▸ **EXERCISE**
Return only the lines of the listing below that run from the line with "field) & - & 115 \\" through the line with "DFT-PBEsol & - & 63 \\", both ends included, exactly as written.

▸ **DATA SHOWN**
{"formula": "rhombohedral Cu₂NiSc₄Zn", "sg": "#166", "xc": "r²SCAN", "interband ε2 (0.5 eV)": 93, "interband ε2 (0.75 eV)": 31, "interband ε2 (1 eV)": 13, "interband ε2 (1.25 eV)": 7.4, "interband ε2 (1.5 eV)": 8.0, "interband ε2 (2 eV)": 8.4}
{"formula": "orthorhombic Cu₅MgPd₆", "sg": "#71", "xc": "r²SCAN", "interband ε2 (0.5 eV)": 19, "interband ε2 (0.75 eV)": 20, "interband ε2 (1 eV)": 19, "interband ε2 (1.25 eV)": 29, "interband ε2 (1.5 eV)": 30, "interband ε2 (2 eV)": 20}
{"formula": "tetragonal Ca₂Ga₂InRh₅", "sg": "#127", "xc": "r²SCAN", "interband ε2 (3 eV)": 9.3, "interband ε2 (5 eV)": 8.1}
{"formula": "tetragonal AuMg₆Zn", "sg": "#139", "xc": "r²SCAN", "interband ε2 (3 eV)": 3.6, "interband ε2 (5 eV)": 1.1}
First-principles data

PBE0-D3(BJ)//ωB97X-D3(BJ) gives the gas-phase dissociative ionization e⁻ + 1,3-C4H6 → C2H3⁺ + C2H3 + 2 e⁻ (parent molecule: 1,3-butadiene) a thermochemical onset at 0 K of 13.57 eV.
r2SCAN + harmonic transition-state theory predicts that He diffusing interstitially in Cu (space group Fm-3m, #225) (remark: not checked against measurements; rough, as the barrier is comparable to kT; most of the impurity would be trapped at vacancies, so a measured diffusivity would be lower) has a log10 diffusivity (m²/s, T = 100 °C) of -7.6, a log10 diffusivity (m²/s, T = 400 °C) of -7.2, a log10 diffusivity (m²/s, T = 800 °C) of -7.0, a diffusion activation energy Q (from the slope of the Arrhenius plot at 400 °C) of 0.07 eV and a log10 D0 (D0 in m²/s, T = 400 °C) of -6.7.
ωB97M-V//ωB97X-D3(BJ) predicts that gaseous IrClBr3⁺ (singlet, cation of: tribromochloroiridium) has a ΔE(singlet → triplet) excluding zero-point energy of 0.45 eV.
HISS gives the B(Hf) defect in monoclinic HfO₂ (space group P2₁/c, #14) (total magnetization (μB): 2 for q = +1, 1 for q = 0) (remark: it has rearranged away from the named sites; the same atoms are lower as another defect; the host also self-traps holes; such values missed their lab check) a Franck-Condon photoionization energy for hole release from charge +1 of 2.49 eV.
r2SCAN+rVV10 predicts that ZrO₂ with the antipolar Pbca structure (fully relaxed cell) has a pseudocubic lattice parameter, shortest axis of 5.032 Å, an intermediate pseudocubic lattice constant of 5.083 Å and a longest pseudocubic lattice parameter of 5.260 Å.
ωB97M(2) with measured sublimation enthalpies and rev-vdW-DF2's formation energy of the solid predicts that the reaction 3 Mo(N(CH3)2)4(g) + SiCl4(g) → Mo3Si(s) + 12 CH3NCH2(g) + 4 H2(g) + 4 HCl(g) (remark: the same calculation in ωB97M-V missed its lab check) has a heat of reaction at 298 K (ΔH) of 8.68 eV.
transition-state theory on HSE06-D3(BJ)//r2SCAN+rVV10 with a CCSD(T) cluster correction gives the reaction Si2H6(g) → SiH3* + SiH3* (dissociative adsorption) at the two atoms of one dimer (bare Si and bare Si) on Si₀.₇₅Ge₀.₂₅(001) 2×1 surface with spectator H adatoms away from the reaction site (cell cross-section 2.41 nm² parallel to the surface) (remark: r2SCAN+rVV10 missed its lab check on barriers; one random arrangement of the alloy) a log10[k(800 °C)/s⁻¹], starting from the adsorbed state of 10.0 and a log10[k(1000 °C)/s⁻¹], starting from the adsorbed state of 10.4.
PBEsol on HSE06 geometries gives the model's 26 Si atoms bonded to four O in the amorphous SiO2 in a stack of SiO₂ on Si₀.₅Ge₀.₅(001) biaxially strained to the Si lattice constant (remark: atoms' shifts narrowly missed their lab check; one small model of the interface; the alloy is an ordered stand-in; the frozen core made Si's shifts 12% too large in test molecules; includes this model's interface dipole) an average initial-state binding-energy shift ΔEB of the Si 2p level from its mean in the interior of the Si₀.₅Ge₀.₅ of 1.50 eV, a minimum Si 2p binding-energy shift in the initial-state approximation, referenced to the mean line inside the Si₀.₅Ge₀.₅ of 1.02 eV and a maximum initial-state Si 2p binding energy with the mean line inside the Si₀.₅Ge₀.₅ taken as zero of 1.85 eV.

DFT results

DD-PBE0 on HSE06 geometries gives a Mo substitutional (Mo(Si)) in Si-I (charge -1, spin 1/2, about D2d symmetry, nucleus: Si with 4 Si at 2.35 to 2.36 Å, 3.87 Å from the atom with the most spin, mean of 4 alike) (remark: the isotropic part lacks core polarization) a ²⁹Si Fermi contact term of -37.5 MHz and a ²⁹Si dipolar hyperfine coupling T (A∥ = a_iso + 2T) of -2.11 MHz.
Computed values

Formula & Symmetry & Functional & Remark & Bulk modulus [GPa] \\
\hline
tetragonal AlMoCrV$_{3}$ & I4/mmm & DFT-PBEsol & - & 197 \\
monoclinic ordered In$_{0.5}$Ga$_{0.5}$S$_{0.25}$Se$_{0.75}$ & Pm & PET-OMat-S+D3(BJ) (machine-learned potential) & - & 30 \\
orthorhombic GaInS$_{2}$Se & Cmc2$_{1}$ & rVV10 & - & 38 \\
K3ScH2F4 & C2/m & PET-MAD-S 1.6 (machine-learned potential) & - & 28 \\
tetragonal ordered Hf$_{2}$Mo$_{0.25}$W$_{0.75}$Pb & I4/mmm & PET-OMat-S (machine-learned potential) & doubtful: it relaxed to a cell whose proportions differ from the given one's by over 8% & 90 \\
orthorhombic ordered Rb$_{0.5}$K$_{0.5}$MnCl$_{3}$ & Cmmm & DFT-r2SCAN & - & 36 \\
triclinic Al$_{3}$AgCu$_{3}$ & P1 & EAM (force field) & - & 115 \\
trigonal ordered Mg$_{2}$Si$_{0.5}$Ge$_{0.5}$O$_{4}$ & P3m1 & PBEsol0 & - & 126 \\
rhombohedral ordered Sc$_{0.4}$In$_{0.6}$N & R3m & PET-OMAD-S (machine-learned potential) & - & 136 \\
orthorhombic Sc$_{3}$C & Immm & PET-OMAD-S (machine-learned potential) & - & 69 \\
tetragonal ordered Hf$_{0.5}$Zr$_{0.5}$NbSi & I4mm & DFT-PBEsol & - & 164 \\
monoclinic BiSn$_{2}$Ag & P2$_{1}$/m & DFT-PBEsol & - & 63 \\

{"compound": "monoclinic ZrO2", "space_group": "P21/c", "system": "C on O's site, charge +3, spin 1/2, on the O site with 3 Zr at a mean 2.09 Å, about C1 symmetry, nucleus: Zr with 7 O at 2.09 to 2.23 Å, 2.92 Å from the atom with the most spin", "method": "HSE06", "⁹¹Zr quadrupole coupling constant CQ [MHz]": 26.7, "EFG asymmetry (Vxx − Vyy)/Vzz": 0.53, "local spin population from Voronoi analysis [electrons]": 0.009, "site-projected net spin of s character (PAW sphere) [electrons]": 0.002, "PAW-sphere p spin population of the atom [electrons]": 0.001, "d-orbital spin population in the atom's PAW sphere [electrons]": 0.005}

At the r²SCAN+rVV10 shifted to the HSE06 gap level, BiRbPo2 [R-3m] shows a long-wavelength index of refraction of 3.77, a high-frequency dielectric constant of 14.2, an index of refraction n for 589 nm light of 4.59, a double refraction at long wavelengths of 0.674, a Δn(589 nm) of 0.347 and a photon energy at which the direct absorption coefficient reaches 1 μm⁻¹ of 1.04 eV. According to r2SCAN, Ti2Cu2Ga3 [Cmcm] has a Fermi-level DOS projected onto Ti 3d orbitals (per eV per Ti atom) of 0.90, a Fermi-level DOS projected onto Cu 3d orbitals (per eV per Cu atom) of 0.092, a Fermi-level DOS projected onto Ga 4s orbitals (per eV per Ga atom) of 0.023 and a Fermi-level DOS projected onto Ga 4p orbitals (per eV per Ga atom) of 0.20. At the r2SCAN level, Zn2BaSi2O7 [Cmcm] shows an electric field gradient Vzz at Ba of 15.4 ×10²¹ V/m², a barium electric field gradient (EFG) asymmetry parameter of 0.28, a Ba quadrupolar coupling constant CQ (absolute value) of 88.1 MHz, a highest NQR transition frequency for Ba of 44.6 MHz, an electric field gradient Vzz at Zn of 1.15 ×10²¹ V/m² and a zinc electric field gradient (EFG) asymmetry parameter of 0.86. According to r²SCAN+rVV10, K6O2BrCl [Cmmm] has a formation energy per atom of -1.6 eV atom⁻¹. According to r2SCAN, NiCo4 [I4/m] has an electric field gradient Vzz at Co of 0.93 ×10²¹ V/m², a cobalt electric field gradient (EFG) asymmetry parameter of 0.10, a Co quadrupolar coupling constant CQ (absolute value) of 9.45 MHz, a highest NQR transition frequency for Co of 2.02 MHz, an electric field gradient Vzz at Ni of -0.10 ×10²¹ V/m² and a nickel electric field gradient (EFG) asymmetry parameter of 0.00. According to r²SCAN+rVV10, TiTl2I2Br4 [I4/mmm] has a formation energy per atom of -1.1 eV atom⁻¹. According to r²SCAN+rVV10, Tl4SeS2 [Cmcm] has an occupied S 3p band center relative to the Fermi level of -2.72 eV. According to r2SCAN, Nb2TaTi4 [P-1] has a spectral extent of optical hyperbolicity of 0.00 eV and a mean imaginary dielectric constant ε₂ due to interband transitions at wavelengths of 800 to 2500 nm of 58.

▸ **ANSWER BOX**
triclinic Al$_{3}$AgCu$_{3}$ & P1 & EAM (force field) & - & 115 \\
trigonal ordered Mg$_{2}$Si$_{0.5}$Ge$_{0.5}$O$_{4}$ & P3m1 & PBEsol0 & - & 126 \\
rhombohedral ordered Sc$_{0.4}$In$_{0.6}$N & R3m & PET-OMAD-S (machine-learned potential) & - & 136 \\
orthorhombic Sc$_{3}$C & Immm & PET-OMAD-S (machine-learned potential) & - & 69 \\
tetragonal ordered Hf$_{0.5}$Zr$_{0.5}$NbSi & I4mm & DFT-PBEsol & - & 164 \\
monoclinic BiSn$_{2}$Ag & P2$_{1}$/m & DFT-PBEsol & - & 63 \\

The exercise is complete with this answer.